Task objective: Below are some records. Return exactly the lines from the one containing "Answer: isotropic hyperfine" through the one containing "Task: estimate the LAK +", both included, and only those.

Exercise inputs:
Calculated properties

Q: What does rev-vdW-DF2//r2SCAN+rVV10 give for Mo(C6H6)2 adsorbed on amorphous Si2N2O with 1.7 NH2, 3.4 OH and 3.4 NH per nm² (coverage 0.85 per nm², intact) (remark: not checked against measurements; one small patch, and a learned potential made the glass; the surface is metastable, as it has a lower form)?
A: The ΔE_ads (negative means binding) is -0.67 eV.

Task: estimate the TASK result for extra O atom at an interstitial site near the amorphous HfO2/amorphous InGaZnO4 interface (1.8 Å into the amorphous HfO2 from interface 1, bonded to 3 Hf at charge +2, bonded to 1 Ga + 2 Hf + 1 In at charge -2) (remark: one site in one model; shallow levels aren't counted; a charge that is stable in HSE06 wasn't tried in r2SCAN; the defect moves or rebonds away from this site; its depth differs with its charge).
Answer: lowest-formation-energy charge state with the Fermi level at the valence band edge of amorphous InGaZnO4 2 e and defect charge state with the Fermi level at the conduction band edge of amorphous InGaZnO4 -2 e

Q: What does CCSD(T)//ωB97X-D3(BJ) give for the gas-phase dissociation B(NMe3) → B + NMe3 (remark: not checked against measurements)?
A: The bond dissociation energy D_0 is 0.91 eV.

Task: estimate the HSE06 on r2SCAN geometries result for an O atom (bonded to 2 In and 2 Zn; 2.64 Å from the defect) at an O vacancy holding one H (charge -1; as H on metal; the missing O was bonded to 3 In; nearest metals In at 1.6 Å, In at 2.1 Å, In at 2.2 Å, Ga at 2.9 Å and Ga at 3.5 Å) in amorphous InGaZnO4 generated with a cooling rate of 3 K/ps (remark: such values missed their lab check; a learned potential made the glass; metals trap two of the electrons, and in HSE06 such forms are almost never as stable as charge +1).
Answer: ¹⁷O quadrupole coupling constant (C_Q) 1.48 MHz

Task: estimate the HSE06 on r2SCAN geometries result for Sn_Ga substitutional defect in the Ga core of a pure-edge Lomer dislocation in gallium(III) phosphide in F-43m (Burgers vector 1/2⟨110⟩, line along ⟨110⟩, glide plane (001), core structure: 5/7 ring, one defect per 15.4 Å of line) (remark: the same calculation in r2SCAN missed its lab check in Si; includes the potential of a charged line, which depends on the cell; the crystal between the cell's cores is strongly sheared).
Answer: dislocation binding energy of the defect with charge +1, positive if attractive 0.96 eV

Task: estimate the LAK on r2SCAN geometries result for an In atom (bonded to 5 O at 2.06 to 2.30 Å) in amorphous In-Zn oxide (In:Zn = 1:5) (defect-free, quenched sample 1) (remark: such values missed their lab check, which had only other elements; a learned potential made the glass).
Answer: quadrupole coupling constant C_Q of ¹¹⁵In -221 MHz

Q: What does DFT-r2SCAN give for an added Mg atom in a-Zr2Al2O7 (charge state q = +2, arithmetic mean over cells) (remark: a learned potential made the glass)?
A: The Bader net charge q_B of Mg at the initial site of the migration path is 1.75 e, the total spin magnetic moment at the initial NEB endpoint is 0 Bohr magnetons, the nearest-neighbour distance of Mg in the initial state of migration is 1.98 Å and the distortion energy of the amorphous matrix in the initial state of migration is 2.58 eV.

Task: estimate the DD-PBE0 on HSE06 geometries result for a nearest-neighbor H_{i}–v_{O} pair in HZO in Pc (polar orthorhombic phase, Hf and Zr in alternate (001) planes, charge -2, spin 1/2, on the O site with 1 Hf and 2 Zr at a mean 2.11 Å, about C1 symmetry, nucleus: O with 2 Hf at 2.02 to 2.08 Å and 1 Zr at 2.15 Å, 3.24 Å from the atom with the most spin).
Answer: isotropic hyperfine parameter a for ¹⁷O -9.10 MHz, ¹⁷O anisotropic hfi parameter (A∥ − a)/2 -4.82 MHz, oxygen-17 quadrupole coupling constant (QCC) 1.84 MHz and spin-up minus spin-down electron count in the atom's Voronoi cell 0.051 electrons

Task: estimate the LAK + Landauer transport result for asymmetric high-angle Σ27 GB in fcc Rh (35.4°) with (1 -4 1) and (-11 -4 5) terminating planes and interstitial C (site ranked 1 of 129 by stability with a machine-learned interatomic potential (1 = most stable), 1.09 solute atoms/nm²) (remark: the same calculation in r2SCAN missed its lab check on pure metals' clean boundaries).
Answer: added area-specific resistance vs. the undoped boundary 0.024 fΩ m², resistance–area product (RA) 0.456 fΩ m², electron reflection coefficient R (mean), (1 -4 1) side incidence 52.3 %, electron reflection coefficient R (mean), (-11 -4 5) side incidence 51.8 % and ballistic Landauer conductance per unit area 1.140 ×10¹⁵ S/m²

Task: estimate the DFT-r2SCAN result for the N_{i} defect in niobium metal in Im-3m (ground-state configuration, N adjacent to 6 Nb) (remark: rough, from a coarse k-mesh).
Answer: defect relaxation volume 7.3 Å^3

Task: estimate the r2SCAN+rVV10//rev-vdW-DF2 result for the surface reaction MoO2(NH3)Br(ads) → MoO2Br(ads) + NH3(ads) on Mo/N-terminated β-Mo2N(001) (remark: this method puts whole depositions too far uphill; the program warned about an electronic state).
Answer: energy of reaction with all species adsorbed separately -0.05 eV

Task: estimate the transition-state theory on CCSD(T)//PBE0-D3(BJ) result for the gas-phase reaction TiCl3(O2CH) → TiHCl3 + CO2 (remark: not checked against measurements).
Answer: log10 of the HPL rate constant k∞ in s⁻¹ at 200 °C -4.4, log10 of the HPL rate constant k∞ in s⁻¹ at 300 °C -1.3 and log10 of the HPL rate constant k∞ in s⁻¹ at 400 °C 0.9

Task: estimate the transition-state theory on optB88-vdW//r2SCAN+rVV10 result for the reaction [C2H3O2]* + HfCp2Cl2 → Cl* + [C2H3O2]Hf(C5H5)2Cl* (HfCp2Cl2 = dichlorobis(cyclopentadienyl)hafnium) at a full inhibitor layer of acetic acid (bound by AcOH → C2H3O2* + ½ H2; 7.6 per nm²) on bare Ru(0001) (1.57 nm² cell, gas at 10 Pa) (remark: not checked against measurements; from a constrained structure, not a true saddle; the final products' energy is unknown; with estimated vibrations).
Answer: log10(net TOF / s⁻¹) at 150 °C, without competing reactions -42.5, log10(net TOF / s⁻¹) at 250 °C, without competing reactions -34.8 and log10(net TOF / s⁻¹) at 350 °C, without competing reactions -29.6

Q: What does optB88-vdW//rev-vdW-DF2 give for WCl6* + SiH3* → WCl5* + SiH3Cl* on W(110) (remark: the same calculation in rev-vdW-DF2 missed its lab check; close to its periodic image, so may depend on the cell's size; only an estimate, as no saddle converged; further bonds break past the saddle)?
A: The activation energy relative to the separately adsorbed reactants is 0.42 eV.

Task: estimate the RPBE//r2SCAN+rVV10 result for the etch step *AlF3 + HCl(g) → *AlF3-Cl + H (on 1 O) (HCl splitting its H-Cl bond) on fluorinated α-Al2O3(0001), with 15.3 bridging F per nm² (1.37 nm² cell) (remark: not checked against measurements; a lower path may exist; a surface atom is also pulled from its site; the reacting atom has left the lattice).
Answer: barrier height for the reverse reaction 4.54 eV

Task: estimate the DFT-r2SCAN result for a Zn atom (bonded to 5 O at 1.94 to 2.21 Å) in a-InGaZnO (In:Ga:Zn = 1:1:4) (melt-quench model no. 3, without defects) (remark: such values missed their lab check; a learned potential made the glass).
Answer: C_Q(⁶⁷Zn) 18.2 MHz and EFG asymmetry parameter η 0.40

Output for this task:
Answer: isotropic hyperfine parameter a for ¹⁷O -9.10 MHz, ¹⁷O anisotropic hfi parameter (A∥ − a)/2 -4.82 MHz, oxygen-17 quadrupole coupling constant (QCC) 1.84 MHz and spin-up minus spin-down electron count in the atom's Voronoi cell 0.051 electrons

Task: estimate the LAK + Landauer transport result for asymmetric high-angle Σ27 GB in fcc Rh (35.4°) with (1 -4 1) and (-11 -4 5) terminating planes and interstitial C (site ranked 1 of 129 by stability with a machine-learned interatomic potential (1 = most stable), 1.09 solute atoms/nm²) (remark: the same calculation in r2SCAN missed its lab check on pure metals' clean boundaries).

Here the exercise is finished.